Using the records below, write out again exactly the lines that begin at the line containing "## rhombohedral lanthanum" and end at the line containing "interband ε2 (0.5 eV): 28.5", and no other lines.

___ DATASET RECORDS

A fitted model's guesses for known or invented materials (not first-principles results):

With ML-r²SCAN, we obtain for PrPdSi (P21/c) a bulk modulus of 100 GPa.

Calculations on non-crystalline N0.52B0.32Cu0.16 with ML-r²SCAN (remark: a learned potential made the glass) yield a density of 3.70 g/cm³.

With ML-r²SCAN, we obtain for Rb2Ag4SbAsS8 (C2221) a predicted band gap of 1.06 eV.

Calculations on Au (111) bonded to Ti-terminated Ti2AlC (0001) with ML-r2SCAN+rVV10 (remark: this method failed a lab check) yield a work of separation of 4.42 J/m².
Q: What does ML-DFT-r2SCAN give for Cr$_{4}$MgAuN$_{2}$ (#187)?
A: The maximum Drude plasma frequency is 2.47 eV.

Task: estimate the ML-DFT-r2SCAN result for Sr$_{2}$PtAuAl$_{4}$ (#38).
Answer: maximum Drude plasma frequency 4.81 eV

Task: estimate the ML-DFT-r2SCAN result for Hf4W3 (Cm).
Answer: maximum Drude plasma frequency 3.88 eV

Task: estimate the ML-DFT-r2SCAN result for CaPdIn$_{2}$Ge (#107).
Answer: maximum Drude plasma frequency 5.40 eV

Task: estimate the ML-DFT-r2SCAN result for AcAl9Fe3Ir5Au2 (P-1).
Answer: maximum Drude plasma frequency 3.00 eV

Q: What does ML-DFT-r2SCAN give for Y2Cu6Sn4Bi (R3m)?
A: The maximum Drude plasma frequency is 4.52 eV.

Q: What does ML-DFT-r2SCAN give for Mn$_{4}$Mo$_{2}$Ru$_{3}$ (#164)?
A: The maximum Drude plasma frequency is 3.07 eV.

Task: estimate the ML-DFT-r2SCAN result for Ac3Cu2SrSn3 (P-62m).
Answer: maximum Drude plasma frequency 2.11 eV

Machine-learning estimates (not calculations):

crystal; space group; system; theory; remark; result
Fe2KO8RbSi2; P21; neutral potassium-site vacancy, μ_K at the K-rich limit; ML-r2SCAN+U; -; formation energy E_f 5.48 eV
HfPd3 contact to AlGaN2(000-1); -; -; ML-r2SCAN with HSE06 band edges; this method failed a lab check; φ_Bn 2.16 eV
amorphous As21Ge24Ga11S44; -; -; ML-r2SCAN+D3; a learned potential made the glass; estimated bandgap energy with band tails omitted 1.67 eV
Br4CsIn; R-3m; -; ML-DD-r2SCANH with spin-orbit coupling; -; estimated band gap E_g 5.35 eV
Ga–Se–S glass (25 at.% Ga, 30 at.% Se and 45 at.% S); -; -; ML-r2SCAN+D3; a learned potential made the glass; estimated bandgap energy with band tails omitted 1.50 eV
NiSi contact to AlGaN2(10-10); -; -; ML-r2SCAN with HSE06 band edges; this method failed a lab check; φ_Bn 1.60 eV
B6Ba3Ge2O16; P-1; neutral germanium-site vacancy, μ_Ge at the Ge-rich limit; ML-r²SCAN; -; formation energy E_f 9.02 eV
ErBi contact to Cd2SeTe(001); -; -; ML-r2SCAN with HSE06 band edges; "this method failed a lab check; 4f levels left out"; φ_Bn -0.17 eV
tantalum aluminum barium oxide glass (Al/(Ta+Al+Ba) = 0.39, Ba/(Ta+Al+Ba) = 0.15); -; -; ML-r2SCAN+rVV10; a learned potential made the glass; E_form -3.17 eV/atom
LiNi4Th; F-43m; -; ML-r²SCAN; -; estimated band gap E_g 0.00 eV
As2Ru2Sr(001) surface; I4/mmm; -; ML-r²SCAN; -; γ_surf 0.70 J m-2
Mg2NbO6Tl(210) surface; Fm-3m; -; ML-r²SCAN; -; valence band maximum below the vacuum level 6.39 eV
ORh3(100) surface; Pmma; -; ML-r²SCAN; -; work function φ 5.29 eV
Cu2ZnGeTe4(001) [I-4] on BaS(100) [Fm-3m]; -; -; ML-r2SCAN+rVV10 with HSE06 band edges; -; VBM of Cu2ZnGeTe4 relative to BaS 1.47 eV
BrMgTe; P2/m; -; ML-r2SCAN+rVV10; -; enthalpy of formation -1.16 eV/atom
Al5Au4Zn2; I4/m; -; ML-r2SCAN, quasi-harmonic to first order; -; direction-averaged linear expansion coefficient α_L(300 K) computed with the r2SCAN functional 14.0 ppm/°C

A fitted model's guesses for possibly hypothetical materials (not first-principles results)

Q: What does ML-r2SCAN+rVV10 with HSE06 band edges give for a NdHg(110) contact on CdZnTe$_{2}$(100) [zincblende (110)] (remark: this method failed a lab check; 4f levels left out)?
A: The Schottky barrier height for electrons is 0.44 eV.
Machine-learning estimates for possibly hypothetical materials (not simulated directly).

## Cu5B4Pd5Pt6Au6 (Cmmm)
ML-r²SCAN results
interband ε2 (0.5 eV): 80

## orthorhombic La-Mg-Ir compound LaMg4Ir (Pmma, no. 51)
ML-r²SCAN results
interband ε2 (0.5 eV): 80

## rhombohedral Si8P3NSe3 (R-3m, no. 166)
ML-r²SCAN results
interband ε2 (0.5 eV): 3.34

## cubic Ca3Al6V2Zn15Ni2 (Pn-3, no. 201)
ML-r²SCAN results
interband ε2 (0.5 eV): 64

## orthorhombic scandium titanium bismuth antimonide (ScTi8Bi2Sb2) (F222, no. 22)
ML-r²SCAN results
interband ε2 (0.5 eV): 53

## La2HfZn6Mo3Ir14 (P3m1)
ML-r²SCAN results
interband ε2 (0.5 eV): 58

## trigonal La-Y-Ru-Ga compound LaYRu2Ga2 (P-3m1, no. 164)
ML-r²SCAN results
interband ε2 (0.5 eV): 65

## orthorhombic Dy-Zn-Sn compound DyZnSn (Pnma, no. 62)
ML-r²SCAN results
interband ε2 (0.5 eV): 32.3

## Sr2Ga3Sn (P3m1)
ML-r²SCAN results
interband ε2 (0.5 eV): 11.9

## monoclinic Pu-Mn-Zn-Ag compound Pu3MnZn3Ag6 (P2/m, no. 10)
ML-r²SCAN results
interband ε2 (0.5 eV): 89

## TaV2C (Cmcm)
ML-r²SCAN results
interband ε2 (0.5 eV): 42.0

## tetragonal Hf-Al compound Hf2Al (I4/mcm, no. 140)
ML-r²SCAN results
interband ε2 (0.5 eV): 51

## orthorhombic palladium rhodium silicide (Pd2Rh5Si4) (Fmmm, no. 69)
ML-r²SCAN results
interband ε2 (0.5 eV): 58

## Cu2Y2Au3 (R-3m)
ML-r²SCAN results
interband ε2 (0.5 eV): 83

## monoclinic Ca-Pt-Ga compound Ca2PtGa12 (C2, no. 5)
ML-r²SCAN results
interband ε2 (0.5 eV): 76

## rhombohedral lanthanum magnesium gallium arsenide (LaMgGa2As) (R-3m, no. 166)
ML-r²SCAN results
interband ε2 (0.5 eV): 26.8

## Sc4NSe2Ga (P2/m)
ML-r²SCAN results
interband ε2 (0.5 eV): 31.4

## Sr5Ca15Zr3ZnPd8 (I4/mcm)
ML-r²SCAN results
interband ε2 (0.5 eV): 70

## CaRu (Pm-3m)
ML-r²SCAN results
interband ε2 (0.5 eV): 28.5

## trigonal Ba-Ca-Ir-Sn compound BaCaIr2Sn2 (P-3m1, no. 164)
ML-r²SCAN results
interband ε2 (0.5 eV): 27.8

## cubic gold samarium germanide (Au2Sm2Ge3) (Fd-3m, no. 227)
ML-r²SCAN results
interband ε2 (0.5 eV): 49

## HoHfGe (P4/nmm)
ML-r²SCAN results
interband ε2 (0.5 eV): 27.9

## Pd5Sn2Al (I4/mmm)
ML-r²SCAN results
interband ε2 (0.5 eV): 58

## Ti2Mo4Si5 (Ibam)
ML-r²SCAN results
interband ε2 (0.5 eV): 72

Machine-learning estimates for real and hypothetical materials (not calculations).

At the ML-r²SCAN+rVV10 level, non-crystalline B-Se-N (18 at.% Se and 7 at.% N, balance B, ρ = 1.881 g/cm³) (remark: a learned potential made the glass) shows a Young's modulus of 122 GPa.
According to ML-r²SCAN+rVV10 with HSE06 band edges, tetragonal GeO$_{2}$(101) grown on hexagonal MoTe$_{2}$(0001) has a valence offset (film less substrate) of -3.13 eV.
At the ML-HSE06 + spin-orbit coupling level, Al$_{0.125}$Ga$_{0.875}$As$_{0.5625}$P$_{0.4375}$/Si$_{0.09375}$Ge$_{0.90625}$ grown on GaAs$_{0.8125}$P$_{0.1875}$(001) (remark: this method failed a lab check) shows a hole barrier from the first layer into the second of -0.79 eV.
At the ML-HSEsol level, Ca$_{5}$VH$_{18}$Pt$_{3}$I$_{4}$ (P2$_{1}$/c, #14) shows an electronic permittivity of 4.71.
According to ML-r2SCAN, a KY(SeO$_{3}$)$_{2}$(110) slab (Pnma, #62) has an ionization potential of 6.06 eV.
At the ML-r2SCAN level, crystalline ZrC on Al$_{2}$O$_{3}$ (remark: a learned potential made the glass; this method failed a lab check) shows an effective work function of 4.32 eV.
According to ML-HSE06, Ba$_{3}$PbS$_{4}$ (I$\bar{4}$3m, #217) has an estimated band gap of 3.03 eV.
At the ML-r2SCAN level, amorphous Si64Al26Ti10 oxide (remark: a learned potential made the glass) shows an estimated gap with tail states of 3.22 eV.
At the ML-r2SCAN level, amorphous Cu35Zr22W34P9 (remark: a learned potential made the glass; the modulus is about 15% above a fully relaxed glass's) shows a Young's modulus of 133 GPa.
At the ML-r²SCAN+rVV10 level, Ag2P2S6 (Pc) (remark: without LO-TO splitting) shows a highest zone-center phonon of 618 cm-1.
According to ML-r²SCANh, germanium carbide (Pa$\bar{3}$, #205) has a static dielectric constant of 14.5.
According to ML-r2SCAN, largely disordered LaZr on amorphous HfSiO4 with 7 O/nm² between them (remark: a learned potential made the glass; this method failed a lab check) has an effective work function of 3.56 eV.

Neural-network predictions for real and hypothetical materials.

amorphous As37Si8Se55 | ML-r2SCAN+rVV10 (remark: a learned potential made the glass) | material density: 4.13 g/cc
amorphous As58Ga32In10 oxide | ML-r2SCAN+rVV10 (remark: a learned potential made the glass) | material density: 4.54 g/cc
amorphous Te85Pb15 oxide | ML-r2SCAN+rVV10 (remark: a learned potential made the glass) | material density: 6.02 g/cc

______

### YOUR RESPONSE
## rhombohedral lanthanum magnesium gallium arsenide (LaMgGa2As) (R-3m, no. 166)
ML-r²SCAN results
interband ε2 (0.5 eV): 26.8

## Sc4NSe2Ga (P2/m)
ML-r²SCAN results
interband ε2 (0.5 eV): 31.4

## Sr5Ca15Zr3ZnPd8 (I4/mcm)
ML-r²SCAN results
interband ε2 (0.5 eV): 70

## CaRu (Pm-3m)
ML-r²SCAN results
interband ε2 (0.5 eV): 28.5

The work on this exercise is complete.